▶ **TASK PROMPT**:
In the entries below, filter for the word "cubic" and copy every matching line.

▶ **INFORMATION GIVEN**:
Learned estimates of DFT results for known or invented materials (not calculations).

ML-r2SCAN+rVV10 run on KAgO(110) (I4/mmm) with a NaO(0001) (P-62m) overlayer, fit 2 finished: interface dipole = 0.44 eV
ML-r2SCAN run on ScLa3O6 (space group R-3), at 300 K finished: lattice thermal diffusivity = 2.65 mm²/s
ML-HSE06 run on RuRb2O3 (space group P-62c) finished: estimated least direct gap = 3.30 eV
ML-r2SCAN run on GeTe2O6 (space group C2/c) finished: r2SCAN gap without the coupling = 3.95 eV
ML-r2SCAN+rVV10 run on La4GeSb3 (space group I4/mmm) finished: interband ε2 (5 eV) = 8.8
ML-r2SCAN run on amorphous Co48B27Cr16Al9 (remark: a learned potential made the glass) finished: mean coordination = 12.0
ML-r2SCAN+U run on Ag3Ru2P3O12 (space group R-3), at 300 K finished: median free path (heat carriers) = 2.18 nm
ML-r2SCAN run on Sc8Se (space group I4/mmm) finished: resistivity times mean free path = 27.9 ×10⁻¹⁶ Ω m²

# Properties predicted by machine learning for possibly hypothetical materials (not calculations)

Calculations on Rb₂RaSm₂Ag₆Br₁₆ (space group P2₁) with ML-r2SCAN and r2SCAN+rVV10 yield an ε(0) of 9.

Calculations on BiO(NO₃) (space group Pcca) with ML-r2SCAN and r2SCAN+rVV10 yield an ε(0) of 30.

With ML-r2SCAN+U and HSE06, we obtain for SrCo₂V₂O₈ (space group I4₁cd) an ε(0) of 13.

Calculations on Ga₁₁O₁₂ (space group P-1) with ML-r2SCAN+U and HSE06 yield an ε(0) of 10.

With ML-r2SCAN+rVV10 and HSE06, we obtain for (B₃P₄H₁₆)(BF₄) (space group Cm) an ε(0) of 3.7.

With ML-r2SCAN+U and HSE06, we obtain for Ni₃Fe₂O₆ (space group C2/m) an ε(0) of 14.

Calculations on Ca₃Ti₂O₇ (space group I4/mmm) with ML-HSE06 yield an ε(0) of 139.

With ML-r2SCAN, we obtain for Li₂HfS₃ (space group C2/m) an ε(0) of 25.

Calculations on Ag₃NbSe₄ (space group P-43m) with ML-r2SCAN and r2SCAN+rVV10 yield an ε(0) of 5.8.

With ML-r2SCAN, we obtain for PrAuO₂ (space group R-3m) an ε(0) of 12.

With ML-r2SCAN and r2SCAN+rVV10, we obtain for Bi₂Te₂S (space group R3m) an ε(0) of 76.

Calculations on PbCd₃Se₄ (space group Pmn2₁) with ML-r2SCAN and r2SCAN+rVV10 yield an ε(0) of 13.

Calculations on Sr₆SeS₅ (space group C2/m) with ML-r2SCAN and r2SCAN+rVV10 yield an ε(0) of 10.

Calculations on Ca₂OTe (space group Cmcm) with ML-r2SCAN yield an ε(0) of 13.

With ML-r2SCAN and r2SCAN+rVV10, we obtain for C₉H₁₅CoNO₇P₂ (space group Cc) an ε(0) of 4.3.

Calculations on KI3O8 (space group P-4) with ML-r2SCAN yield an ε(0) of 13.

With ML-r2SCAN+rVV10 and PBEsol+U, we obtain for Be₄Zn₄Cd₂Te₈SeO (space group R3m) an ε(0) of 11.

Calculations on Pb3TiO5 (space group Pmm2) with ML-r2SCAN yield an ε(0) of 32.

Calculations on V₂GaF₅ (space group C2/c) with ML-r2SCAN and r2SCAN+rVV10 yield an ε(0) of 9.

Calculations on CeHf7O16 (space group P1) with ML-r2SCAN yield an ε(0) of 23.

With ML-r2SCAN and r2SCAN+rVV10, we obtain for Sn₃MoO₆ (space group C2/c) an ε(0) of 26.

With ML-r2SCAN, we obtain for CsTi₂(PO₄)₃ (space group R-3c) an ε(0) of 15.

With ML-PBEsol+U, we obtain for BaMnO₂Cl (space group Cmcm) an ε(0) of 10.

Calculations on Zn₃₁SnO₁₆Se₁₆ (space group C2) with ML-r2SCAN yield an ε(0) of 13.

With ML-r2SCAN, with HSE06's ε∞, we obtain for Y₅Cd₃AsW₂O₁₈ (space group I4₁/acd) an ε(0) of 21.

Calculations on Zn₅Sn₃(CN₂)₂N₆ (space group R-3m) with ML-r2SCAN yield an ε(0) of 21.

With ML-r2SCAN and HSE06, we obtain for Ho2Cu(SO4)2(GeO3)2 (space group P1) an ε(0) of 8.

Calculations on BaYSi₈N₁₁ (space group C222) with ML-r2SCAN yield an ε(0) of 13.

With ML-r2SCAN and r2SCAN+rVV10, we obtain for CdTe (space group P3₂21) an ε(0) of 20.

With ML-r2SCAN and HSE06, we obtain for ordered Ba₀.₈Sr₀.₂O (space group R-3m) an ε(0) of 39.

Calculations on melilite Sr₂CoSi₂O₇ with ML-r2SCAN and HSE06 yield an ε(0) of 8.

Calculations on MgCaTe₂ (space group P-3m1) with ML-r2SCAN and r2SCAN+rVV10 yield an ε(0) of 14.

...

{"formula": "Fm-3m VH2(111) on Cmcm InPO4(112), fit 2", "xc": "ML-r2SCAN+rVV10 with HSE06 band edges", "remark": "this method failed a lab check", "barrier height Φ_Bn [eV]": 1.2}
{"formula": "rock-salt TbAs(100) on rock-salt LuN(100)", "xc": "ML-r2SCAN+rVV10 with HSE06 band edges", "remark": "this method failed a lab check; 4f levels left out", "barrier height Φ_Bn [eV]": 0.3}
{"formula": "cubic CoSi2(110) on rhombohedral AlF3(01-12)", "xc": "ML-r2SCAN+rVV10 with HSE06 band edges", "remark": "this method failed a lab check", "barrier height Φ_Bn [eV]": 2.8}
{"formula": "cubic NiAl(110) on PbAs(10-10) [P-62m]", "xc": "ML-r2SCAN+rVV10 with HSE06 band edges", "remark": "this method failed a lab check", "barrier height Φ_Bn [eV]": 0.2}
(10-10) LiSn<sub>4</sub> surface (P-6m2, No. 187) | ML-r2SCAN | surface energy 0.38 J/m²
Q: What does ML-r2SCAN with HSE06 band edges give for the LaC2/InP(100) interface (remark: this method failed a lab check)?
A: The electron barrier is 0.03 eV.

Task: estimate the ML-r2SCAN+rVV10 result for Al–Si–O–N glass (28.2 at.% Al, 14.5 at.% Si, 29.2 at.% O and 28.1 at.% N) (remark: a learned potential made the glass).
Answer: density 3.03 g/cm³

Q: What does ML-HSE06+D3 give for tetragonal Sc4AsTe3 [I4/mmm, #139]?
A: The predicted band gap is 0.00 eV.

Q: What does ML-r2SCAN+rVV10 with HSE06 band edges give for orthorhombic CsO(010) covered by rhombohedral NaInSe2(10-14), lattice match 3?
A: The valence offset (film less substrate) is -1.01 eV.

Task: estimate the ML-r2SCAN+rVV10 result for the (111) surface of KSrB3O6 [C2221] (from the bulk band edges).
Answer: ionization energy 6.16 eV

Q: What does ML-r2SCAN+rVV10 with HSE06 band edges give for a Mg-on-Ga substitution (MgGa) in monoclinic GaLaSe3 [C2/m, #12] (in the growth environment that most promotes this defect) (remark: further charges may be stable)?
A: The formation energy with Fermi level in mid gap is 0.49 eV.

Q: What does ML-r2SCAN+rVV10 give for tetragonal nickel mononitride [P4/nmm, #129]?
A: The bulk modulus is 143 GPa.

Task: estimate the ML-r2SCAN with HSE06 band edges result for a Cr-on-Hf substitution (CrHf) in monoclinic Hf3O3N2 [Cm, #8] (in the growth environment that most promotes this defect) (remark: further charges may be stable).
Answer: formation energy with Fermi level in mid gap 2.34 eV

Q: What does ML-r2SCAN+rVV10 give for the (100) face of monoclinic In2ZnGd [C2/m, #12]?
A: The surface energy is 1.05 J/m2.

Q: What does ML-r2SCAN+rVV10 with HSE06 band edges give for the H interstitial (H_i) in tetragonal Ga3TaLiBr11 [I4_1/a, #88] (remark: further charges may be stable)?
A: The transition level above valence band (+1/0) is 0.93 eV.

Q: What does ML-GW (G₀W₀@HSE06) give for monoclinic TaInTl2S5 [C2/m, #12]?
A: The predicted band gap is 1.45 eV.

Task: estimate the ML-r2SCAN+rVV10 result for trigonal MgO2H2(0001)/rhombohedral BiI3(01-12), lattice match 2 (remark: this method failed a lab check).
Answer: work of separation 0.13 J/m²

* * *

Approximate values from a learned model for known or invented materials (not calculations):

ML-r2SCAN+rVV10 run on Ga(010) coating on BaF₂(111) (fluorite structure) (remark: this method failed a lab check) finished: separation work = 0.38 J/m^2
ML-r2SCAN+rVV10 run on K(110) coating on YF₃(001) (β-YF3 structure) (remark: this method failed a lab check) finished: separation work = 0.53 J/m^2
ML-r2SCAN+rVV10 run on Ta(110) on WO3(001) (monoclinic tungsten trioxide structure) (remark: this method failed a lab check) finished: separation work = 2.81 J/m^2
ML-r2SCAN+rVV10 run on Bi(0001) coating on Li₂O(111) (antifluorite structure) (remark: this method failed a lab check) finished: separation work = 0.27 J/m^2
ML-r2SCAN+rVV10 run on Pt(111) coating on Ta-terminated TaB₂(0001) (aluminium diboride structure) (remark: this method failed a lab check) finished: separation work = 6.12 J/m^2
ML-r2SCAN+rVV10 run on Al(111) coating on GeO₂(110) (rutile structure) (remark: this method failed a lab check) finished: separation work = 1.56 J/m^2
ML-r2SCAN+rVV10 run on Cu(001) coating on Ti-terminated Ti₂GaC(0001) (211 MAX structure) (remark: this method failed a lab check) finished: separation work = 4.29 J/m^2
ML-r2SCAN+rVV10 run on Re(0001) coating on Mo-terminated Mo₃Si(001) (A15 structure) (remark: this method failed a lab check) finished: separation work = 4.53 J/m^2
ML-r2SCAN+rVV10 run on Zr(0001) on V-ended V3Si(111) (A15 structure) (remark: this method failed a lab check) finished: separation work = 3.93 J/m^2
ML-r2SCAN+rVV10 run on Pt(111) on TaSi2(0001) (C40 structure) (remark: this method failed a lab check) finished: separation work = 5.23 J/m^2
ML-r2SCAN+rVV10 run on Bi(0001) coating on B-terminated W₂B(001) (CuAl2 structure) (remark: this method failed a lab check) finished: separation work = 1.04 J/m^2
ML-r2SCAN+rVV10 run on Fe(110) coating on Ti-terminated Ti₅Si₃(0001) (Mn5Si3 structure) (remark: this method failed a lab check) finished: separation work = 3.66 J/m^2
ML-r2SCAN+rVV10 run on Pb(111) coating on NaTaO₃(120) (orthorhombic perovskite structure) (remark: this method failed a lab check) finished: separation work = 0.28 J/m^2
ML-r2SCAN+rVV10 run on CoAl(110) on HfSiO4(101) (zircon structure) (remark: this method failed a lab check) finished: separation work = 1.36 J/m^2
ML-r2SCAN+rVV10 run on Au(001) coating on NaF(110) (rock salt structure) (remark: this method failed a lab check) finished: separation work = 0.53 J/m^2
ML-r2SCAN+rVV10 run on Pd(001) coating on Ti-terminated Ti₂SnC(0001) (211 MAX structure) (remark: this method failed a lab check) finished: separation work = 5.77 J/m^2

▶ **SOLUTION FOR THIS EXERCISE**:
{"formula": "cubic CoSi2(110) on rhombohedral AlF3(01-12)", "xc": "ML-r2SCAN+rVV10 with HSE06 band edges", "remark": "this method failed a lab check", "barrier height Φ_Bn [eV]": 2.8}
{"formula": "cubic NiAl(110) on PbAs(10-10) [P-62m]", "xc": "ML-r2SCAN+rVV10 with HSE06 band edges", "remark": "this method failed a lab check", "barrier height Φ_Bn [eV]": 0.2}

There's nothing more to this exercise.